- [Task goal] Return every line of the data below word for word, including the punctuation.

- [Source material]
Ge3 moved by -0.00121 0.00000 -0.01495
Ge1 0.00000 0.00000 -0.00100
Ge2 0.00000 0.00000 0.00095
Ge3 0.00546 -0.00001 0.09825
Ge4 -0.00001 0.00000 0.00096
Rh1 0.00000 0.00000 -0.00118
Rh2 0.00001 0.00000 0.00079
Rh3 0.00001 0.00000 -0.00027
Rh4 0.00000 0.00000 0.00029
Rh5 0.00000 0.00000 0.00138
Rh6 0.00000 0.00000 0.00093
Rh7 0.00002 0.00000 -0.00041
Rh8 -0.00033 0.00000 -0.02359
Rh9 -0.00266 0.00000 -0.03122
Rh10 0.00000 0.00000 0.00019
Rh11 0.00003 0.00000 0.00375
Rh12 -0.00167 0.00000 -0.01757
Rh13 0.00000 0.00000 -0.00083
Rh14 -0.00015 0.00000 0.00128
Rh15 0.00000 0.00000 -0.00044
Rh16 0.00000 0.00000 0.00176
Rh17 0.00000 0.00000 -0.00118
Rh18 0.00002 0.00000 0.00315
Rh19 0.00000 0.00000 0.00079
Rh20 -0.00001 0.00000 0.00050
Rh21 0.00000 0.00000 0.00029
Rh22 0.00002 0.00000 0.00026
Rh23 0.00000 0.00000 -0.00041
Rh24 -0.00011 0.00000 -0.00193
Rh25 0.00109 0.00000 -0.03123
Rh26 0.00000 0.00000 0.00018
Rh27 0.00004 0.00000 -0.00135
Rh28 0.00092 0.00000 -0.01756
Rh29 -0.00003 0.00000 -0.00052
Rh30 -0.00004 0.00000 0.00128
Rh31 -0.00231 0.00000 0.02655
Rh32 -0.00001 0.00000 -0.00044
Au1 0.00001 0.00000 0.00120
Au2 0.00002 0.00000 -0.00053
Au3 0.00000 0.00000 0.00049
Au4 0.00002 0.00000 0.00427
Au5 -0.00001 0.00000 -0.00047
Au6 -0.00014 0.00000 -0.00889
Au7 -0.00001 0.00000 -0.00162
Au8 0.00001 0.00000 0.00049
Au9 -0.00002 0.00000 -0.00053
Au10 -0.00002 0.00000 -0.00285
Au11 -0.00004 0.00000 -0.00047
Au12 -0.00011 0.00000 -0.00344

Ge4 moved by 0.00121 0.00000 0.01495
Ge1 0.00001 0.00000 0.00065
Ge2 0.00017 0.00000 0.00230
Ge3 0.00000 0.00000 0.00031
Ge4 -0.00558 0.00001 -0.09964
Rh1 -0.00076 0.00000 0.02128
Rh2 -0.00087 0.00000 0.01859
Rh3 0.00009 0.00000 0.00753
Rh4 -0.00005 0.00000 0.00079
Rh5 0.00229 0.00000 -0.02016
Rh6 0.00000 0.00000 0.00146
Rh7 0.00001 0.00000 -0.00050
Rh8 0.00001 0.00000 -0.00093
Rh9 0.00000 0.00000 -0.00176
Rh10 -0.00003 0.00000 0.00042
Rh11 -0.00001 0.00000 -0.00063
Rh12 0.00000 0.00000 -0.00026
Rh13 0.00002 0.00000 0.00030
Rh14 0.00001 0.00000 0.00080
Rh15 0.00002 0.00000 -0.00148
Rh16 0.00035 0.00000 0.01672
Rh17 0.00238 0.00000 0.02129
Rh18 0.00000 0.00000 -0.00085
Rh19 0.00142 0.00000 0.01859
Rh20 0.00041 0.00000 0.02222
Rh21 0.00003 0.00000 0.00079
Rh22 -0.00007 0.00000 -0.00344
Rh23 0.00000 0.00000 -0.00050
Rh24 0.00000 0.00000 0.00077
Rh25 0.00000 0.00000 -0.00176
Rh26 -0.00002 0.00000 0.00042
Rh27 -0.00001 0.00000 -0.00002
Rh28 -0.00001 0.00000 -0.00026
Rh29 0.00002 0.00000 0.00018
Rh30 -0.00001 0.00000 0.00080
Rh31 0.00000 0.00000 0.00037
Rh32 0.00018 0.00000 -0.00148
Au1 0.00000 0.00000 0.00067
Au2 0.00000 0.00000 -0.00072
Au3 0.00000 0.00000 0.00090
Au4 0.00000 0.00000 0.00382
Au5 0.00000 0.00000 -0.00009
Au6 0.00000 0.00000 -0.00181
Au7 0.00000 0.00000 -0.00094
Au8 -0.00001 0.00000 0.00090
Au9 0.00000 0.00000 -0.00072
Au10 0.00000 0.00000 -0.00234
Au11 0.00000 0.00000 -0.00009
Au12 0.00000 0.00000 -0.00248

Ge4 moved by -0.00121 0.00000 -0.01495
Ge1 -0.00001 0.00000 -0.00186
Ge2 -0.00017 0.00000 -0.00055
Ge3 0.00000 0.00000 -0.00024
Ge4 0.00549 -0.00001 0.10146
Rh1 0.00074 0.00000 -0.02233
Rh2 0.00089 0.00000 -0.01821
Rh3 -0.00008 0.00000 -0.00787
Rh4 0.00005 0.00000 -0.00016
Rh5 -0.00232 0.00000 0.02264
Rh6 0.00000 0.00000 -0.00010
Rh7 0.00000 0.00000 -0.00023
Rh8 -0.00001 0.00000 -0.00128
Rh9 0.00000 0.00000 -0.00166
Rh10 0.00003 0.00000 -0.00013
Rh11 0.00001 0.00000 -0.00023
Rh12 0.00000 0.00000 -0.00013
Rh13 -0.00002 0.00000 0.00057
Rh14 -0.00001 0.00000 0.00050
Rh15 -0.00002 0.00000 0.00093
Rh16 -0.00038 0.00000 -0.01353
Rh17 -0.00203 0.00000 -0.02232
Rh18 0.00000 0.00000 0.00491
Rh19 -0.00167 0.00000 -0.01821
Rh20 -0.00039 0.00000 -0.02077
Rh21 -0.00003 0.00000 -0.00016
Rh22 0.00007 0.00000 0.00319
Rh23 0.00000 0.00000 -0.00023
Rh24 0.00000 0.00000 0.00094
Rh25 0.00000 0.00000 -0.00166
Rh26 0.00002 0.00000 -0.00013
Rh27 0.00001 0.00000 0.00055
Rh28 0.00001 0.00000 -0.00013
Rh29 -0.00002 0.00000 -0.00169
Rh30 0.00001 0.00000 0.00050
Rh31 0.00000 0.00000 0.00053
Rh32 -0.00018 0.00000 0.00093
Au1 0.00000 0.00000 0.00073
Au2 0.00000 0.00000 -0.00068
Au3 0.00000 0.00000 0.00048
Au4 0.00000 0.00000 0.00389
Au5 0.00000 0.00000 -0.00008
Au6 0.00000 0.00000 -0.00182
Au7 0.00000 0.00000 -0.00104
Au8 0.00001 0.00000 0.00048
Au9 0.00000 0.00000 -0.00068
Au10 0.00000 0.00000 -0.00259
Au11 0.00000 0.00000 -0.00008
Au12 0.00000 0.00000 -0.00243

Rh1 moved by 0.00120 0.00121 0.01490
Ge1 0.00001 -0.00001 -0.00111
Ge2 0.00008 -0.00006 0.00187
Ge3 0.00000 0.00000 0.00001
Ge4 -0.00072 0.00202 0.02211
Rh1 -0.01368 -0.00947 -0.15386
Rh2 0.00007 -0.00001 0.00332
Rh3 0.00303 0.00066 0.03287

- [Response to the exercise]
Ge3 moved by -0.00121 0.00000 -0.01495
Ge1 0.00000 0.00000 -0.00100
Ge2 0.00000 0.00000 0.00095
Ge3 0.00546 -0.00001 0.09825
Ge4 -0.00001 0.00000 0.00096
Rh1 0.00000 0.00000 -0.00118
Rh2 0.00001 0.00000 0.00079
Rh3 0.00001 0.00000 -0.00027
Rh4 0.00000 0.00000 0.00029
Rh5 0.00000 0.00000 0.00138
Rh6 0.00000 0.00000 0.00093
Rh7 0.00002 0.00000 -0.00041
Rh8 -0.00033 0.00000 -0.02359
Rh9 -0.00266 0.00000 -0.03122
Rh10 0.00000 0.00000 0.00019
Rh11 0.00003 0.00000 0.00375
Rh12 -0.00167 0.00000 -0.01757
Rh13 0.00000 0.00000 -0.00083
Rh14 -0.00015 0.00000 0.00128
Rh15 0.00000 0.00000 -0.00044
Rh16 0.00000 0.00000 0.00176
Rh17 0.00000 0.00000 -0.00118
Rh18 0.00002 0.00000 0.00315
Rh19 0.00000 0.00000 0.00079
Rh20 -0.00001 0.00000 0.00050
Rh21 0.00000 0.00000 0.00029
Rh22 0.00002 0.00000 0.00026
Rh23 0.00000 0.00000 -0.00041
Rh24 -0.00011 0.00000 -0.00193
Rh25 0.00109 0.00000 -0.03123
Rh26 0.00000 0.00000 0.00018
Rh27 0.00004 0.00000 -0.00135
Rh28 0.00092 0.00000 -0.01756
Rh29 -0.00003 0.00000 -0.00052
Rh30 -0.00004 0.00000 0.00128
Rh31 -0.00231 0.00000 0.02655
Rh32 -0.00001 0.00000 -0.00044
Au1 0.00001 0.00000 0.00120
Au2 0.00002 0.00000 -0.00053
Au3 0.00000 0.00000 0.00049
Au4 0.00002 0.00000 0.00427
Au5 -0.00001 0.00000 -0.00047
Au6 -0.00014 0.00000 -0.00889
Au7 -0.00001 0.00000 -0.00162
Au8 0.00001 0.00000 0.00049
Au9 -0.00002 0.00000 -0.00053
Au10 -0.00002 0.00000 -0.00285
Au11 -0.00004 0.00000 -0.00047
Au12 -0.00011 0.00000 -0.00344

Ge4 moved by 0.00121 0.00000 0.01495
Ge1 0.00001 0.00000 0.00065
Ge2 0.00017 0.00000 0.00230
Ge3 0.00000 0.00000 0.00031
Ge4 -0.00558 0.00001 -0.09964
Rh1 -0.00076 0.00000 0.02128
Rh2 -0.00087 0.00000 0.01859
Rh3 0.00009 0.00000 0.00753
Rh4 -0.00005 0.00000 0.00079
Rh5 0.00229 0.00000 -0.02016
Rh6 0.00000 0.00000 0.00146
Rh7 0.00001 0.00000 -0.00050
Rh8 0.00001 0.00000 -0.00093
Rh9 0.00000 0.00000 -0.00176
Rh10 -0.00003 0.00000 0.00042
Rh11 -0.00001 0.00000 -0.00063
Rh12 0.00000 0.00000 -0.00026
Rh13 0.00002 0.00000 0.00030
Rh14 0.00001 0.00000 0.00080
Rh15 0.00002 0.00000 -0.00148
Rh16 0.00035 0.00000 0.01672
Rh17 0.00238 0.00000 0.02129
Rh18 0.00000 0.00000 -0.00085
Rh19 0.00142 0.00000 0.01859
Rh20 0.00041 0.00000 0.02222
Rh21 0.00003 0.00000 0.00079
Rh22 -0.00007 0.00000 -0.00344
Rh23 0.00000 0.00000 -0.00050
Rh24 0.00000 0.00000 0.00077
Rh25 0.00000 0.00000 -0.00176
Rh26 -0.00002 0.00000 0.00042
Rh27 -0.00001 0.00000 -0.00002
Rh28 -0.00001 0.00000 -0.00026
Rh29 0.00002 0.00000 0.00018
Rh30 -0.00001 0.00000 0.00080
Rh31 0.00000 0.00000 0.00037
Rh32 0.00018 0.00000 -0.00148
Au1 0.00000 0.00000 0.00067
Au2 0.00000 0.00000 -0.00072
Au3 0.00000 0.00000 0.00090
Au4 0.00000 0.00000 0.00382
Au5 0.00000 0.00000 -0.00009
Au6 0.00000 0.00000 -0.00181
Au7 0.00000 0.00000 -0.00094
Au8 -0.00001 0.00000 0.00090
Au9 0.00000 0.00000 -0.00072
Au10 0.00000 0.00000 -0.00234
Au11 0.00000 0.00000 -0.00009
Au12 0.00000 0.00000 -0.00248

Ge4 moved by -0.00121 0.00000 -0.01495
Ge1 -0.00001 0.00000 -0.00186
Ge2 -0.00017 0.00000 -0.00055
Ge3 0.00000 0.00000 -0.00024
Ge4 0.00549 -0.00001 0.10146
Rh1 0.00074 0.00000 -0.02233
Rh2 0.00089 0.00000 -0.01821
Rh3 -0.00008 0.00000 -0.00787
Rh4 0.00005 0.00000 -0.00016
Rh5 -0.00232 0.00000 0.02264
Rh6 0.00000 0.00000 -0.00010
Rh7 0.00000 0.00000 -0.00023
Rh8 -0.00001 0.00000 -0.00128
Rh9 0.00000 0.00000 -0.00166
Rh10 0.00003 0.00000 -0.00013
Rh11 0.00001 0.00000 -0.00023
Rh12 0.00000 0.00000 -0.00013
Rh13 -0.00002 0.00000 0.00057
Rh14 -0.00001 0.00000 0.00050
Rh15 -0.00002 0.00000 0.00093
Rh16 -0.00038 0.00000 -0.01353
Rh17 -0.00203 0.00000 -0.02232
Rh18 0.00000 0.00000 0.00491
Rh19 -0.00167 0.00000 -0.01821
Rh20 -0.00039 0.00000 -0.02077
Rh21 -0.00003 0.00000 -0.00016
Rh22 0.00007 0.00000 0.00319
Rh23 0.00000 0.00000 -0.00023
Rh24 0.00000 0.00000 0.00094
Rh25 0.00000 0.00000 -0.00166
Rh26 0.00002 0.00000 -0.00013
Rh27 0.00001 0.00000 0.00055
Rh28 0.00001 0.00000 -0.00013
Rh29 -0.00002 0.00000 -0.00169
Rh30 0.00001 0.00000 0.00050
Rh31 0.00000 0.00000 0.00053
Rh32 -0.00018 0.00000 0.00093
Au1 0.00000 0.00000 0.00073
Au2 0.00000 0.00000 -0.00068
Au3 0.00000 0.00000 0.00048
Au4 0.00000 0.00000 0.00389
Au5 0.00000 0.00000 -0.00008
Au6 0.00000 0.00000 -0.00182
Au7 0.00000 0.00000 -0.00104
Au8 0.00001 0.00000 0.00048
Au9 0.00000 0.00000 -0.00068
Au10 0.00000 0.00000 -0.00259
Au11 0.00000 0.00000 -0.00008
Au12 0.00000 0.00000 -0.00243

Rh1 moved by 0.00120 0.00121 0.01490
Ge1 0.00001 -0.00001 -0.00111
Ge2 0.00008 -0.00006 0.00187
Ge3 0.00000 0.00000 0.00001
Ge4 -0.00072 0.00202 0.02211
Rh1 -0.01368 -0.00947 -0.15386
Rh2 0.00007 -0.00001 0.00332
Rh3 0.00303 0.00066 0.03287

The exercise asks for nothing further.